Wherever the line with "InAg₂Sb (P2₁/m) /" sits in the listing below, transcribe from it up to and including the line with "Al₂TiO₅ (Pnnm) /", exactly, and leave the remaining lines out.

== Segment start ==

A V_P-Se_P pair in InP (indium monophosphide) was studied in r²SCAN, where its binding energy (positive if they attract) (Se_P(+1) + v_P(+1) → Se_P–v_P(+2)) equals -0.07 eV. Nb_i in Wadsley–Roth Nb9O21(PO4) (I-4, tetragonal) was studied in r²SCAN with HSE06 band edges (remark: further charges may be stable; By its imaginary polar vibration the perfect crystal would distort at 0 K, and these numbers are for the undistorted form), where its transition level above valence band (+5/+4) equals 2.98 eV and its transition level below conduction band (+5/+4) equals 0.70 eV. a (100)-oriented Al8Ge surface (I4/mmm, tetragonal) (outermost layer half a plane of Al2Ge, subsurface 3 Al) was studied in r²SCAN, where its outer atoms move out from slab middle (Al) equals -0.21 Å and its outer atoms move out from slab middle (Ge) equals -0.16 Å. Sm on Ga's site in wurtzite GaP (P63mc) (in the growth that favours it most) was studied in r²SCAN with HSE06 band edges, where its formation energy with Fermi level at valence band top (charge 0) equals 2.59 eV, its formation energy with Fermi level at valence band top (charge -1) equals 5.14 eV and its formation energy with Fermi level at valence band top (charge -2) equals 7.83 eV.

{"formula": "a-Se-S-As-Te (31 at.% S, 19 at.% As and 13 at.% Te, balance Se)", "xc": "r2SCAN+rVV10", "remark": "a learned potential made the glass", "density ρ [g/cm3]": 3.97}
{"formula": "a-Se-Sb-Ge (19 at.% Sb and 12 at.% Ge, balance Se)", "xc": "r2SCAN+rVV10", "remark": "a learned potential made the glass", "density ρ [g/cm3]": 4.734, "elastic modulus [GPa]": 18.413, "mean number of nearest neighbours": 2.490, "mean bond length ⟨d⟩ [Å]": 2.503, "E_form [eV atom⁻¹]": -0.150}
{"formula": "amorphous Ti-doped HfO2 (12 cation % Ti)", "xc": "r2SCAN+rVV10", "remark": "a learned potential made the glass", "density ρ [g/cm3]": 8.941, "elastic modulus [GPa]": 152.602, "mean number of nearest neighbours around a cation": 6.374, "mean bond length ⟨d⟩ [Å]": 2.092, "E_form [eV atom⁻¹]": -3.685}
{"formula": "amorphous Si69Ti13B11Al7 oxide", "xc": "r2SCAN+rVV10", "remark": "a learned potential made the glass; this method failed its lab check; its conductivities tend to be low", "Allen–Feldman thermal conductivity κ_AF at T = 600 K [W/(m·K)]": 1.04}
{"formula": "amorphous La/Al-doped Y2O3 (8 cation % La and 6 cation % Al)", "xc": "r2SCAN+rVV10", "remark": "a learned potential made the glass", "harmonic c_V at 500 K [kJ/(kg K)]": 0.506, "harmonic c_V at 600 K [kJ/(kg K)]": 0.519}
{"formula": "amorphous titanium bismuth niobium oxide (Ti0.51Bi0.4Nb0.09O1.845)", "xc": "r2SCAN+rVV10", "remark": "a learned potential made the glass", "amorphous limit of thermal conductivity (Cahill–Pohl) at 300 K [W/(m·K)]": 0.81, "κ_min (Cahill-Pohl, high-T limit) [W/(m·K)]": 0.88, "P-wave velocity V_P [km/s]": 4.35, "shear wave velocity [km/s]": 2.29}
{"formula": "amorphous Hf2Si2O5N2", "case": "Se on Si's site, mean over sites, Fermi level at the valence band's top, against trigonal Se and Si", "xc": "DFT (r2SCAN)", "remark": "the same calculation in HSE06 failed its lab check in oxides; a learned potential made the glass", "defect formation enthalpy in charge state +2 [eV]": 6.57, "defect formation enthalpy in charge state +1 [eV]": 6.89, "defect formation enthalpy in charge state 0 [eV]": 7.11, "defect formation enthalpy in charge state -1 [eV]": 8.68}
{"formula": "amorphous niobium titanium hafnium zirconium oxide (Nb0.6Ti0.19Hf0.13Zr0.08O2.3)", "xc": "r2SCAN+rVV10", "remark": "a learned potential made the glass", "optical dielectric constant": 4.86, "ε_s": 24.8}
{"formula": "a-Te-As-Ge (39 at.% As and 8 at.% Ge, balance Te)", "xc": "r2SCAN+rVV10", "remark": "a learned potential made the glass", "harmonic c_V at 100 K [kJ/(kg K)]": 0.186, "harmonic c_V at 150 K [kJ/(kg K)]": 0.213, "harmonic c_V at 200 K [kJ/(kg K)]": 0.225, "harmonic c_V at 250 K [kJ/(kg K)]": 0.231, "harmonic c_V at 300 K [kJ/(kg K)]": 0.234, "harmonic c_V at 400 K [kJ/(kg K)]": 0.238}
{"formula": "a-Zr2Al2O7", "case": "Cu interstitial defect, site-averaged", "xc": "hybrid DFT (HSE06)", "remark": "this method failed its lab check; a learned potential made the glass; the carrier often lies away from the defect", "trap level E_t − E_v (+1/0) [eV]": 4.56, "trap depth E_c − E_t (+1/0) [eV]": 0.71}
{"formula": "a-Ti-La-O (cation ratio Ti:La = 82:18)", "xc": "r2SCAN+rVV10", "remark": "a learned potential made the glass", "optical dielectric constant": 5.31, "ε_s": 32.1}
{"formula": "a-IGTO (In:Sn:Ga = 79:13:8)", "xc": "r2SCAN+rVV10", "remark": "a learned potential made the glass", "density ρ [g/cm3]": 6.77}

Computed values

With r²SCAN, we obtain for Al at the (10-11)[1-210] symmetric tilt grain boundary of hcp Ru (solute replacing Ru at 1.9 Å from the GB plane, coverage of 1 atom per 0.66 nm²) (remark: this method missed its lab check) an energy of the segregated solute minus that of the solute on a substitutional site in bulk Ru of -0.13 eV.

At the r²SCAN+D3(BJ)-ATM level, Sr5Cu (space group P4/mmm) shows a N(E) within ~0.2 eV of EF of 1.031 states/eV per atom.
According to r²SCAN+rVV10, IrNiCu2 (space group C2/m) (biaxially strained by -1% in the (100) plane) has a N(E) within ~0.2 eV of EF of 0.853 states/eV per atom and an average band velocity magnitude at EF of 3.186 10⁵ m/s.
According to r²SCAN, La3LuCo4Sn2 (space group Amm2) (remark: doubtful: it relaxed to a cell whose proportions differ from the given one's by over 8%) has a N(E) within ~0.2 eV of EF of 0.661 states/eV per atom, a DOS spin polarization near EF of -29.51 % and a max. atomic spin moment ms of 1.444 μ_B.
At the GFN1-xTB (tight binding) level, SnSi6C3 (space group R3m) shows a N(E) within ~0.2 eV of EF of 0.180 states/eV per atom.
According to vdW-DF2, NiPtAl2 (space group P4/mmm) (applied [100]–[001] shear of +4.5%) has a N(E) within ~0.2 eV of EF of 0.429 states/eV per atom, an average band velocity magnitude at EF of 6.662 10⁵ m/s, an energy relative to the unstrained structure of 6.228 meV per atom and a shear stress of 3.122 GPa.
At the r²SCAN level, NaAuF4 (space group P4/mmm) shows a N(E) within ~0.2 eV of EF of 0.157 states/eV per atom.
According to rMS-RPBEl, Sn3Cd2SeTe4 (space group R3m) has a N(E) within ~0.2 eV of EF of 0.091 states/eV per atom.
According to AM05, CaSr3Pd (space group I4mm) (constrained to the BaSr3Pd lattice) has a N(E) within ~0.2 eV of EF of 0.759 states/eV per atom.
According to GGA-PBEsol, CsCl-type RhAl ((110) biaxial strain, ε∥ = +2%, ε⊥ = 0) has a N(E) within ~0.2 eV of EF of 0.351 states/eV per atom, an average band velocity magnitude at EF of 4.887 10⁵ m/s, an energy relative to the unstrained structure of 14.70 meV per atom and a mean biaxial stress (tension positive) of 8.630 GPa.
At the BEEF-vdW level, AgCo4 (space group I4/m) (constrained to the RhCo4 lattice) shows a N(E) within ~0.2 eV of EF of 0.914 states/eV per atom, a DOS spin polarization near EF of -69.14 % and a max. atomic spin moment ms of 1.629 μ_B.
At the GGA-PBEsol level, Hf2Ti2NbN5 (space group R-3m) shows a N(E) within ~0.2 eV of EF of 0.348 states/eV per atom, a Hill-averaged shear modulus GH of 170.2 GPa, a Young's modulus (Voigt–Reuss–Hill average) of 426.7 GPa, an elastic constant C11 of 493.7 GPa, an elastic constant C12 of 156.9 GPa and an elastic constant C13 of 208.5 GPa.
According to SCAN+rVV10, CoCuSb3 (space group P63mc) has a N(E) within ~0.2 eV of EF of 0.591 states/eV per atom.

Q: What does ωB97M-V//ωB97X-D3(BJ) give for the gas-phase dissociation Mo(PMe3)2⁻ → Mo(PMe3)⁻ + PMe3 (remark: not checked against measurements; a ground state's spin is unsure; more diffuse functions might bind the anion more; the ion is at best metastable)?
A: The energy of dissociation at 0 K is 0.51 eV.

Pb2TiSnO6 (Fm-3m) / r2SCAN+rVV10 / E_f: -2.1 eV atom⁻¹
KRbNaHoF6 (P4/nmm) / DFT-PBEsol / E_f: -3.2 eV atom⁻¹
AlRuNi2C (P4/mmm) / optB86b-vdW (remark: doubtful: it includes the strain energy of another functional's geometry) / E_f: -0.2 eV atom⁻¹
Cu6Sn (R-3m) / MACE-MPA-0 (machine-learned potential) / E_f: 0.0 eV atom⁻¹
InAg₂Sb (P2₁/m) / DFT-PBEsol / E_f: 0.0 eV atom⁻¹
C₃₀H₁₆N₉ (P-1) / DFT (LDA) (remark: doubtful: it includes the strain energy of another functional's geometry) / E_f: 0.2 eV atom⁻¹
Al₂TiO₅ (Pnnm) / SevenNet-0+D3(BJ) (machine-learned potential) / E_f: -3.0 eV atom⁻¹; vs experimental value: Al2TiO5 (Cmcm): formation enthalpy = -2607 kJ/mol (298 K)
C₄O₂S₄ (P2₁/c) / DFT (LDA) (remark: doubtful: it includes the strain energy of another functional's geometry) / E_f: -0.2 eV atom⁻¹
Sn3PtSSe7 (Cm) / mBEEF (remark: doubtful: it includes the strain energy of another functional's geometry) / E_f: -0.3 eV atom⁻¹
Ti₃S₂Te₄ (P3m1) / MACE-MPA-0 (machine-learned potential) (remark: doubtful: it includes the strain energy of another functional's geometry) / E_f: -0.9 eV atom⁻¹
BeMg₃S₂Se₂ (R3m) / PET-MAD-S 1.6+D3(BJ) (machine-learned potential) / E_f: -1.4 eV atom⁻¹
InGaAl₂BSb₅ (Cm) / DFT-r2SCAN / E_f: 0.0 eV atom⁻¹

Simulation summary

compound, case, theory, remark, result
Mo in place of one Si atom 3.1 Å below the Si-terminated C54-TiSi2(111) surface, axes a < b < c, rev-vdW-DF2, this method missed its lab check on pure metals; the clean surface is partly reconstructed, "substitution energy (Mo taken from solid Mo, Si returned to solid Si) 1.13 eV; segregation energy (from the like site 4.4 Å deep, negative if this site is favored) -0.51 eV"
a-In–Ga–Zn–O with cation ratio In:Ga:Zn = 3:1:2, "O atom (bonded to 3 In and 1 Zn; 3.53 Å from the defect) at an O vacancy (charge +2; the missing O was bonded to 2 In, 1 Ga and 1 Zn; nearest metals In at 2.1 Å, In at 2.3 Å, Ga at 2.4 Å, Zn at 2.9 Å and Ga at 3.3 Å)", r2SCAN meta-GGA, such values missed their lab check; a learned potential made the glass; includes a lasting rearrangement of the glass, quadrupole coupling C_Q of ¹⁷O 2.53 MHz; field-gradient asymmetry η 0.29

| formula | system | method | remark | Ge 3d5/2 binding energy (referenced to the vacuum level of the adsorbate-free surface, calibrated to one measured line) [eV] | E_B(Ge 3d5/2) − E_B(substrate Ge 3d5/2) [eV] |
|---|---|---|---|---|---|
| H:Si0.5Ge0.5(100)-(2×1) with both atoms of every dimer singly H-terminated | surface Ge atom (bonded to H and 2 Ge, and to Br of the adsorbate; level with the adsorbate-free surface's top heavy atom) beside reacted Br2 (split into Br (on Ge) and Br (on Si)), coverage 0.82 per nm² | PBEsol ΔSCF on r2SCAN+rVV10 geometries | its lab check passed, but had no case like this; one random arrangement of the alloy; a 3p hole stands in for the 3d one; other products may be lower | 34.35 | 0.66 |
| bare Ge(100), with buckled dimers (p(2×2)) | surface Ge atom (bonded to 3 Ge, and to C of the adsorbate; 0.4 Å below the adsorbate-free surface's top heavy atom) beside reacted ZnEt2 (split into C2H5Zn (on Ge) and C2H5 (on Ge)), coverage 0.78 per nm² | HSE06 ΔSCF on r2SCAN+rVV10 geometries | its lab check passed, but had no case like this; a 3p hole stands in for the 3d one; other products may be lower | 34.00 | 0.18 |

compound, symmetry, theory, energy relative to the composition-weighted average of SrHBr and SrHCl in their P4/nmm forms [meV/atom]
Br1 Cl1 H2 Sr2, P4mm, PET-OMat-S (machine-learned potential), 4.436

== Segment end ==

Answer space:
InAg₂Sb (P2₁/m) / DFT-PBEsol / E_f: 0.0 eV atom⁻¹
C₃₀H₁₆N₉ (P-1) / DFT (LDA) (remark: doubtful: it includes the strain energy of another functional's geometry) / E_f: 0.2 eV atom⁻¹
Al₂TiO₅ (Pnnm) / SevenNet-0+D3(BJ) (machine-learned potential) / E_f: -3.0 eV atom⁻¹; vs experimental value: Al2TiO5 (Cmcm): formation enthalpy = -2607 kJ/mol (298 K)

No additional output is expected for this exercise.